In the listing below, find the line that contains "O diffusion into" and the line that contains "C penetration into". Quote both and every line between them, exactly, and nothing more.

----- TASK INPUT -----

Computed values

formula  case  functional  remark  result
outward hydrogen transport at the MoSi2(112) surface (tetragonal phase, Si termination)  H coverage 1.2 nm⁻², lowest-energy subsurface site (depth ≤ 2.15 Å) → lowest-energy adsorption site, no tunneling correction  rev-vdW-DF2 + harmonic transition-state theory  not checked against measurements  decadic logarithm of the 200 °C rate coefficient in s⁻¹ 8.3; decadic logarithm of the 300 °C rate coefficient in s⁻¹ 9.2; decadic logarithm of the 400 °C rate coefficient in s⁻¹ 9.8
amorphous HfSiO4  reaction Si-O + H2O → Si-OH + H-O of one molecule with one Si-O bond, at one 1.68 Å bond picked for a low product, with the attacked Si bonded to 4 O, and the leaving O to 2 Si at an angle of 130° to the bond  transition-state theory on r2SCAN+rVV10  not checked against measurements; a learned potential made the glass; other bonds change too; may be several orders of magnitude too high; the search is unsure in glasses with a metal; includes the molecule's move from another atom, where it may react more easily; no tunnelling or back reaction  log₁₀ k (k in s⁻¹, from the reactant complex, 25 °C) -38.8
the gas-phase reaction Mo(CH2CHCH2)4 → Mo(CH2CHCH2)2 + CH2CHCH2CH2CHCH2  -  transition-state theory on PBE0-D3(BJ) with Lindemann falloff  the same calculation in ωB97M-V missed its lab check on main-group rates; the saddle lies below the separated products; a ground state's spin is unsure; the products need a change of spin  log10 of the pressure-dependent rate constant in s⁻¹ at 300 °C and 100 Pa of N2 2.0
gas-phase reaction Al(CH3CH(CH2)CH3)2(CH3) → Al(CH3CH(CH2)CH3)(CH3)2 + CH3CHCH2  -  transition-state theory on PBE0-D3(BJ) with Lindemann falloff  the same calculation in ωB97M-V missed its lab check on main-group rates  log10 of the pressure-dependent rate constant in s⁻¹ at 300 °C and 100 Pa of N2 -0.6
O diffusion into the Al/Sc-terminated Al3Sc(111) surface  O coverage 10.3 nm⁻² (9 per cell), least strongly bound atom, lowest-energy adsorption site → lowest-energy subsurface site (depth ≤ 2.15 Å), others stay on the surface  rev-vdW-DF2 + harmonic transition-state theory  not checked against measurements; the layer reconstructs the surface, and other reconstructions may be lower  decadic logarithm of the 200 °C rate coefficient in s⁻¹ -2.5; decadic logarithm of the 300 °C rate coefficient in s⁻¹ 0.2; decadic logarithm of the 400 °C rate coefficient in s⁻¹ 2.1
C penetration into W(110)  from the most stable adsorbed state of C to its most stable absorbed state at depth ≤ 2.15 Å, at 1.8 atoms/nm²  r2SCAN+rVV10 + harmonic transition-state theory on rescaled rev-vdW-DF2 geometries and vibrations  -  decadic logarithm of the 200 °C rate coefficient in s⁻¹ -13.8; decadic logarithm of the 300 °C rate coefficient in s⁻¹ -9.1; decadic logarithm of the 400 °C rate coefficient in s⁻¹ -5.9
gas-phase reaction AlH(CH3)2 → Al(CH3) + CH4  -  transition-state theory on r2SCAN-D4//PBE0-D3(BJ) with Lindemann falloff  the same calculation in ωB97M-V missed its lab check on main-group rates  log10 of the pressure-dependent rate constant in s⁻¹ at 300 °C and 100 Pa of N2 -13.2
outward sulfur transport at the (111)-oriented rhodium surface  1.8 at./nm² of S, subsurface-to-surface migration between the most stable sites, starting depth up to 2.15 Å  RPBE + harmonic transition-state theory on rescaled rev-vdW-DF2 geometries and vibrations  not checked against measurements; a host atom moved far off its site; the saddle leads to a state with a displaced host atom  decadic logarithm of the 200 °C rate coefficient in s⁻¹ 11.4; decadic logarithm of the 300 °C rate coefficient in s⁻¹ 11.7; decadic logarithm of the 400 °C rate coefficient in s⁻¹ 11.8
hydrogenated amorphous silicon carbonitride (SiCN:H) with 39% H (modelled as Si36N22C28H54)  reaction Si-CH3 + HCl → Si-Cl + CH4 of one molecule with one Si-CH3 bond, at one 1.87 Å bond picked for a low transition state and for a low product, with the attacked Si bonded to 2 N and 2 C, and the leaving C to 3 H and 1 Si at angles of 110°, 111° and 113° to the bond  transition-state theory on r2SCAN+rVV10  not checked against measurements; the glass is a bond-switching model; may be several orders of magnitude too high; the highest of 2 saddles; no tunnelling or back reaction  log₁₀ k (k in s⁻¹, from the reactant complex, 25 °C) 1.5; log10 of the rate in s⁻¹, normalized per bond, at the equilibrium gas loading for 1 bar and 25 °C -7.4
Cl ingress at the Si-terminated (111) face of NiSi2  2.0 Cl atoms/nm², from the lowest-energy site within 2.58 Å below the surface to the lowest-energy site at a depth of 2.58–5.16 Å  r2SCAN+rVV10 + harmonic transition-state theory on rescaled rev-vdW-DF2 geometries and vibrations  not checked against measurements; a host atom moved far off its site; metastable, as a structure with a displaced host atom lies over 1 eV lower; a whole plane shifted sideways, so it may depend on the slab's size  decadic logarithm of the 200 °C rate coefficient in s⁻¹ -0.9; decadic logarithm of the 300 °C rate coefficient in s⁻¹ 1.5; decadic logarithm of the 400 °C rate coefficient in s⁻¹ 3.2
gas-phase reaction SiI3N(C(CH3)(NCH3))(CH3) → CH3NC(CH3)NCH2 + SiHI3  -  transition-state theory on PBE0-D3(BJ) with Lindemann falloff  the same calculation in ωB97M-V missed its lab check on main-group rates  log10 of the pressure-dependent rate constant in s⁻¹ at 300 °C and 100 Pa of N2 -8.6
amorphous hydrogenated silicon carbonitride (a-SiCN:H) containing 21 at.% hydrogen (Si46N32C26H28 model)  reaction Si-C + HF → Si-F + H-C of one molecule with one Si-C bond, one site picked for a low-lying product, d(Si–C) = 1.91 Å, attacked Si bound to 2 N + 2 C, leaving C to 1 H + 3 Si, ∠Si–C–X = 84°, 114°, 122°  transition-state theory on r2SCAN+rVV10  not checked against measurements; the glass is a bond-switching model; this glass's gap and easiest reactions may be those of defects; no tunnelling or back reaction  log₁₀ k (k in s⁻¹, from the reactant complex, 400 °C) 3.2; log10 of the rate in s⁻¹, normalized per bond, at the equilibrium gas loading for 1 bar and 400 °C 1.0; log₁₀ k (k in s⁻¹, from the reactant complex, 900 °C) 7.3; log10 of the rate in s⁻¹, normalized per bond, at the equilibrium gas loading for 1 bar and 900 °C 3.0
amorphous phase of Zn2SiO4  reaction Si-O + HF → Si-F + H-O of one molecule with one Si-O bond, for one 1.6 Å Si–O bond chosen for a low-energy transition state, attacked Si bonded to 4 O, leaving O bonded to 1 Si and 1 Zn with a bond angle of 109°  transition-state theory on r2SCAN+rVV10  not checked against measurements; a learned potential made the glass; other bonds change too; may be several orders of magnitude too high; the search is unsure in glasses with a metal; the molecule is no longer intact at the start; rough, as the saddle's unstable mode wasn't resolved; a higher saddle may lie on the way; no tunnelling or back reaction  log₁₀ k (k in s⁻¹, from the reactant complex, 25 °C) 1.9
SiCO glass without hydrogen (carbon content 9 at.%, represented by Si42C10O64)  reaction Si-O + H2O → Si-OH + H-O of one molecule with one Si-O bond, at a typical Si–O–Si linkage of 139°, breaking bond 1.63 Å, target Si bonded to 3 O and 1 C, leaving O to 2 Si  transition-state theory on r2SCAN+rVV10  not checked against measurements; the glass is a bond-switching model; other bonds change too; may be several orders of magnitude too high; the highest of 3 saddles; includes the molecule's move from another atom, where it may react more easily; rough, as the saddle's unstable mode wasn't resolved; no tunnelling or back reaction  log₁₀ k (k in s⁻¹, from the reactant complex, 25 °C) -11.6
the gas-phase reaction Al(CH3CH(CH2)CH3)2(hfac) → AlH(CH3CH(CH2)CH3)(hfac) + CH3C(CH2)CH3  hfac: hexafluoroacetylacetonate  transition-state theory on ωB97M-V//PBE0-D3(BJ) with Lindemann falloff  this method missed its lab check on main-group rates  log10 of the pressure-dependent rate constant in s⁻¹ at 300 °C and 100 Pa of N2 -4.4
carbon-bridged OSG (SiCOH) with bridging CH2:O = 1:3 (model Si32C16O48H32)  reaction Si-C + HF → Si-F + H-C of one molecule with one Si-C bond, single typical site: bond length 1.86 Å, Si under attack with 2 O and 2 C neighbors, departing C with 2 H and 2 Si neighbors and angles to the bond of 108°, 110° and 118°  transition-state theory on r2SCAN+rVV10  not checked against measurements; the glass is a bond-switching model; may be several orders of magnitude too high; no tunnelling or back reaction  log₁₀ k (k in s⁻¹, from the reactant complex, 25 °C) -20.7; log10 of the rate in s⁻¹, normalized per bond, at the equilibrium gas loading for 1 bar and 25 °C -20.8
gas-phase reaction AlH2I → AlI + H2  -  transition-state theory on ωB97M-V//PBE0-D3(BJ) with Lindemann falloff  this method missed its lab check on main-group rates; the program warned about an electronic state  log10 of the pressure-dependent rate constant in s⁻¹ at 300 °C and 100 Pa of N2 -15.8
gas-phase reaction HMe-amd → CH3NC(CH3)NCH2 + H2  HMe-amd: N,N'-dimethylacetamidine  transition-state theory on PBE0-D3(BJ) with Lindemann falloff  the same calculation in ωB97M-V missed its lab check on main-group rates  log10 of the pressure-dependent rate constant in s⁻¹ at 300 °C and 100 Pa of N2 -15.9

-----

RESPONSE:
O diffusion into the Al/Sc-terminated Al3Sc(111) surface  O coverage 10.3 nm⁻² (9 per cell), least strongly bound atom, lowest-energy adsorption site → lowest-energy subsurface site (depth ≤ 2.15 Å), others stay on the surface  rev-vdW-DF2 + harmonic transition-state theory  not checked against measurements; the layer reconstructs the surface, and other reconstructions may be lower  decadic logarithm of the 200 °C rate coefficient in s⁻¹ -2.5; decadic logarithm of the 300 °C rate coefficient in s⁻¹ 0.2; decadic logarithm of the 400 °C rate coefficient in s⁻¹ 2.1
C penetration into W(110)  from the most stable adsorbed state of C to its most stable absorbed state at depth ≤ 2.15 Å, at 1.8 atoms/nm²  r2SCAN+rVV10 + harmonic transition-state theory on rescaled rev-vdW-DF2 geometries and vibrations  -  decadic logarithm of the 200 °C rate coefficient in s⁻¹ -13.8; decadic logarithm of the 300 °C rate coefficient in s⁻¹ -9.1; decadic logarithm of the 400 °C rate coefficient in s⁻¹ -5.9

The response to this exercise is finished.